### Task description
In the records below, find the line with "Computed values" and the line with "Measurements on the"; return exactly those lines and every line between them.

### Information provided
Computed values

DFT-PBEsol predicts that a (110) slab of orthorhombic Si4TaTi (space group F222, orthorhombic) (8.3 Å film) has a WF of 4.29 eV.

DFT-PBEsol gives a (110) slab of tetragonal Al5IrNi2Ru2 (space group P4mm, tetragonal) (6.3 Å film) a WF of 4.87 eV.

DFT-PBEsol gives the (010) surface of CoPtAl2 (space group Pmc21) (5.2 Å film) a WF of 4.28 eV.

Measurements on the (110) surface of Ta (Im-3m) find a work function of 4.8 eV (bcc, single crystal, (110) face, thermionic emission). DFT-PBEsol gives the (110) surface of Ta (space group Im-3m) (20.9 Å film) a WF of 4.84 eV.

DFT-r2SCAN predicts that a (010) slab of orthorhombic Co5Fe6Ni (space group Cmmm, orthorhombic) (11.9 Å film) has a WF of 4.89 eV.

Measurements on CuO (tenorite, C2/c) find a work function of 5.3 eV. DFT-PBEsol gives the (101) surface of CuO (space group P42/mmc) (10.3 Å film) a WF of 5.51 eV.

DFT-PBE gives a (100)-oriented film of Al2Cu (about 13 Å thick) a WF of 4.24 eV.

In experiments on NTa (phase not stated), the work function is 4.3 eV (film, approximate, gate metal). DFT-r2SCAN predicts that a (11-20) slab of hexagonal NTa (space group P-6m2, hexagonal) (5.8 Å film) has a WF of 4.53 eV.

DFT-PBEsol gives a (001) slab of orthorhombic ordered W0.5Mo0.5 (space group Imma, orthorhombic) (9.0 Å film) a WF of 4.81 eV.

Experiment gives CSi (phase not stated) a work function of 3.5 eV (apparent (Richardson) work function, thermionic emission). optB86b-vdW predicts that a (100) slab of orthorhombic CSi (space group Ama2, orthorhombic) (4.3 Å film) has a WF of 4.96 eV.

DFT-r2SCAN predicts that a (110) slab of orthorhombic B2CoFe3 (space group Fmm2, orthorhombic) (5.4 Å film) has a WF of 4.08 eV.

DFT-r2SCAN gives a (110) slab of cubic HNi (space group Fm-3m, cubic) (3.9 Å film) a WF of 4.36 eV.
--
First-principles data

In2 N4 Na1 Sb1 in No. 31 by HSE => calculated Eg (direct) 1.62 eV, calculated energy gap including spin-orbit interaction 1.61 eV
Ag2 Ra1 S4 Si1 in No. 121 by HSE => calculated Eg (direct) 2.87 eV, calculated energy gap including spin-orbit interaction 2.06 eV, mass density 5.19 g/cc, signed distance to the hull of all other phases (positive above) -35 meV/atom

### Response to this exercise
Computed values

DFT-PBEsol predicts that a (110) slab of orthorhombic Si4TaTi (space group F222, orthorhombic) (8.3 Å film) has a WF of 4.29 eV.

DFT-PBEsol gives a (110) slab of tetragonal Al5IrNi2Ru2 (space group P4mm, tetragonal) (6.3 Å film) a WF of 4.87 eV.

DFT-PBEsol gives the (010) surface of CoPtAl2 (space group Pmc21) (5.2 Å film) a WF of 4.28 eV.

Measurements on the (110) surface of Ta (Im-3m) find a work function of 4.8 eV (bcc, single crystal, (110) face, thermionic emission). DFT-PBEsol gives the (110) surface of Ta (space group Im-3m) (20.9 Å film) a WF of 4.84 eV.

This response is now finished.